= YOUR TASK =
Starting at the line that contains "negative) 30.27 cm-1" and ending at the line that contains "TiTa2SiC4, P3m1, -, -, BEEF-vdW, -, formation", the lines below are to be given again exactly, with nothing added.

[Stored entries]
>>>>>

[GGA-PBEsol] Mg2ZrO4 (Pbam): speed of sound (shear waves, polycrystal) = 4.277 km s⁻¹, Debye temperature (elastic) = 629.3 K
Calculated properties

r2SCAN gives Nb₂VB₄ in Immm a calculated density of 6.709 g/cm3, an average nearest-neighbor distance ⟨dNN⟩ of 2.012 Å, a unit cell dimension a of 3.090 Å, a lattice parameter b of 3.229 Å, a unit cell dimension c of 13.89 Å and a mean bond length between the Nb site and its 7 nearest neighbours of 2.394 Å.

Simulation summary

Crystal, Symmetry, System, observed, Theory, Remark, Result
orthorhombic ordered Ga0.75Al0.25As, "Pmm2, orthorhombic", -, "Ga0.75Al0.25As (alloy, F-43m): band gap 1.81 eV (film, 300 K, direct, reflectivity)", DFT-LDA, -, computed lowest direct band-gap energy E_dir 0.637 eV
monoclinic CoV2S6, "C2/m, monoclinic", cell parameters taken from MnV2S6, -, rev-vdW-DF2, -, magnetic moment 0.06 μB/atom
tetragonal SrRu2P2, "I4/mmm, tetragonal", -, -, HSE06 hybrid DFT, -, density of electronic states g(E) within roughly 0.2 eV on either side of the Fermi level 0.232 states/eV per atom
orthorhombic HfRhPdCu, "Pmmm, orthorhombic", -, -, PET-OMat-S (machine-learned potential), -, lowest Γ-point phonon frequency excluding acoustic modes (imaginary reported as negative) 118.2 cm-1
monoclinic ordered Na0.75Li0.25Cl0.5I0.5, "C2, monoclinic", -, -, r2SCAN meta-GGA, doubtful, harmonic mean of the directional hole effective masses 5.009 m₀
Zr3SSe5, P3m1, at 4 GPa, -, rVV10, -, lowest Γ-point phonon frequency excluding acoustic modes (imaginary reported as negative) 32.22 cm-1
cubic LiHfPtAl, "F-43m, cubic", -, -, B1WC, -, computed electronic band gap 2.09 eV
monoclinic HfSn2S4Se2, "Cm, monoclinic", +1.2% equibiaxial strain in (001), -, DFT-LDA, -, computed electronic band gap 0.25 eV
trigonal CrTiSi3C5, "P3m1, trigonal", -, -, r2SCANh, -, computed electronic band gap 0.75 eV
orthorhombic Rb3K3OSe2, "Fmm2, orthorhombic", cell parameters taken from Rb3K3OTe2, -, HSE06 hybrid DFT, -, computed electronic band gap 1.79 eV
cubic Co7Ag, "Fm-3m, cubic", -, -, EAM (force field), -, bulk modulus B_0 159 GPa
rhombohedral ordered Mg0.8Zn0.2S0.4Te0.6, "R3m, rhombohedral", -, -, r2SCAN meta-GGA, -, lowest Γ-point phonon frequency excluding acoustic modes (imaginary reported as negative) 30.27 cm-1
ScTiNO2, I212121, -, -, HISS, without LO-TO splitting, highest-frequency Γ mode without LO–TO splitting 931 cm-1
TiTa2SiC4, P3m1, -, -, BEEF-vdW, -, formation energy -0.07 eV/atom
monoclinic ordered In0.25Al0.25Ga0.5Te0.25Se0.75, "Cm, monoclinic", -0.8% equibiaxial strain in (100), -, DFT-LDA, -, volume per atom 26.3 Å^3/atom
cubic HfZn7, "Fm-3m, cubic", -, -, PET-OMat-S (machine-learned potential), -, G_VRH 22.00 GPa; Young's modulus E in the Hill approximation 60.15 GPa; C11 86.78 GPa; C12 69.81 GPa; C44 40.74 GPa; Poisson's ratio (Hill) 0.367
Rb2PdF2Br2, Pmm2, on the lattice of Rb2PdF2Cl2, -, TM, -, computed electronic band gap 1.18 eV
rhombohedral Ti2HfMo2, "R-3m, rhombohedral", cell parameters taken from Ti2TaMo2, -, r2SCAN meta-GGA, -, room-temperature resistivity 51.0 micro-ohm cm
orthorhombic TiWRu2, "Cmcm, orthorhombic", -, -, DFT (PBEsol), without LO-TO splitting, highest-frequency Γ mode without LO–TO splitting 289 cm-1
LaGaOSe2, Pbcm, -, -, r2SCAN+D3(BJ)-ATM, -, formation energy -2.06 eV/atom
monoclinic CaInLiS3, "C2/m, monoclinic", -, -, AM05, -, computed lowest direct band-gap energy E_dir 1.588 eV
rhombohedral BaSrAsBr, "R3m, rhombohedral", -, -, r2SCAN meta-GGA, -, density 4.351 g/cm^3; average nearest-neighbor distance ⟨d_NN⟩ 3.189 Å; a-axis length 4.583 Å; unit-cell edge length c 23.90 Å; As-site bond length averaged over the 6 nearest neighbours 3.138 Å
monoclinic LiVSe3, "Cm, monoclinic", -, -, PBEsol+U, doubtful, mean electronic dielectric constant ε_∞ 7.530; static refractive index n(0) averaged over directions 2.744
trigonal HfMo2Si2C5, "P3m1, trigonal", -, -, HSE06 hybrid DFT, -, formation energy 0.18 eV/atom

<<<<<
>>>>>

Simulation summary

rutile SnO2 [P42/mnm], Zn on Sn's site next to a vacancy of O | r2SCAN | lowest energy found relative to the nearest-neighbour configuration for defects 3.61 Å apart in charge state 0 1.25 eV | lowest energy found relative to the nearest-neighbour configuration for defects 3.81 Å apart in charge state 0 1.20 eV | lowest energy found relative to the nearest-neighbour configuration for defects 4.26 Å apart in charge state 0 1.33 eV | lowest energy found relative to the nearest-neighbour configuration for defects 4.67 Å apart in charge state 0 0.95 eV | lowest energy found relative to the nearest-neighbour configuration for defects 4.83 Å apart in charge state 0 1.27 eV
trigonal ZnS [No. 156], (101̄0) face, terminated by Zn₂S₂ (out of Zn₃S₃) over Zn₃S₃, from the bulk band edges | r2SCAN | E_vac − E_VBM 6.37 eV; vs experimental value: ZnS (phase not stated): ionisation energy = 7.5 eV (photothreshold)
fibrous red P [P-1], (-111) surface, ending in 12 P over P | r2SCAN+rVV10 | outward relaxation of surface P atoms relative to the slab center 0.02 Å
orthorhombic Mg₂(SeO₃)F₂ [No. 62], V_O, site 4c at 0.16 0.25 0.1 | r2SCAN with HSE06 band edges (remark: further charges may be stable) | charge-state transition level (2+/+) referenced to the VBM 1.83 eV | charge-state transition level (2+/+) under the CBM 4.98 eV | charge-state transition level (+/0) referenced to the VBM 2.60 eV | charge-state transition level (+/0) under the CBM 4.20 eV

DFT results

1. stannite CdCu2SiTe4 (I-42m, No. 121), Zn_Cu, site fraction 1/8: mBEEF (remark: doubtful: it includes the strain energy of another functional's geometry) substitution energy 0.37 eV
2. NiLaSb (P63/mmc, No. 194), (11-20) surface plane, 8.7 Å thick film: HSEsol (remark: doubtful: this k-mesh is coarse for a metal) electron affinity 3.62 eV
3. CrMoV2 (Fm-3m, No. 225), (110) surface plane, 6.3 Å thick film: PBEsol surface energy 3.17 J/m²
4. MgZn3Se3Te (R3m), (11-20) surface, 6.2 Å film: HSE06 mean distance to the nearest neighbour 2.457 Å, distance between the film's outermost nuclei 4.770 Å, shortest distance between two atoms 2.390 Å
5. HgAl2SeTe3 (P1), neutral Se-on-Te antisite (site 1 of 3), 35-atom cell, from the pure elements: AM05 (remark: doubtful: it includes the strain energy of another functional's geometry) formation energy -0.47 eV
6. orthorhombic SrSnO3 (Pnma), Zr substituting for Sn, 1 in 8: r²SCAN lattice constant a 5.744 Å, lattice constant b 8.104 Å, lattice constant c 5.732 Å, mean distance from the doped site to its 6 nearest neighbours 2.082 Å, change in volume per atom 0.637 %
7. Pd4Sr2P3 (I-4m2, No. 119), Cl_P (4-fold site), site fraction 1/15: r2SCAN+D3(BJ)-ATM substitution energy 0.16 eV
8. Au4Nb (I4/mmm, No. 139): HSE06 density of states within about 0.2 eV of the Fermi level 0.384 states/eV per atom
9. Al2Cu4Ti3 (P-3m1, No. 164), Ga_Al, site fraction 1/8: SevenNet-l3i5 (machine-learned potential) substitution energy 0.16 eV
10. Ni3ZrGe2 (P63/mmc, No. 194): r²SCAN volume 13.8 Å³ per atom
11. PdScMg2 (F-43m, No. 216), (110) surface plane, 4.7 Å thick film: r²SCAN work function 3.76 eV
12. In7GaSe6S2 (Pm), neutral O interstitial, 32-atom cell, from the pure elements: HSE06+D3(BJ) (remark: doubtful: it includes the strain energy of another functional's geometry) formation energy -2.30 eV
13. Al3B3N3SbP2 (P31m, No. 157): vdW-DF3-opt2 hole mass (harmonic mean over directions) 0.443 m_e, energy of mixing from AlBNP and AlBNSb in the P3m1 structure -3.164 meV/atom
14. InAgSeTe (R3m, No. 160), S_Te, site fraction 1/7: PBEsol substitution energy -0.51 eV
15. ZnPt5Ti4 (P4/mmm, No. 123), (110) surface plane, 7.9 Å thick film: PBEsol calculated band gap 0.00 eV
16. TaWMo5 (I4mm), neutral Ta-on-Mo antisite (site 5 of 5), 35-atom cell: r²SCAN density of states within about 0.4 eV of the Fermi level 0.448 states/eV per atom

<<<<<

= ANSWER FOR THE TASK =
rhombohedral ordered Mg0.8Zn0.2S0.4Te0.6, "R3m, rhombohedral", -, -, r2SCAN meta-GGA, -, lowest Γ-point phonon frequency excluding acoustic modes (imaginary reported as negative) 30.27 cm-1
ScTiNO2, I212121, -, -, HISS, without LO-TO splitting, highest-frequency Γ mode without LO–TO splitting 931 cm-1
TiTa2SiC4, P3m1, -, -, BEEF-vdW, -, formation energy -0.07 eV/atom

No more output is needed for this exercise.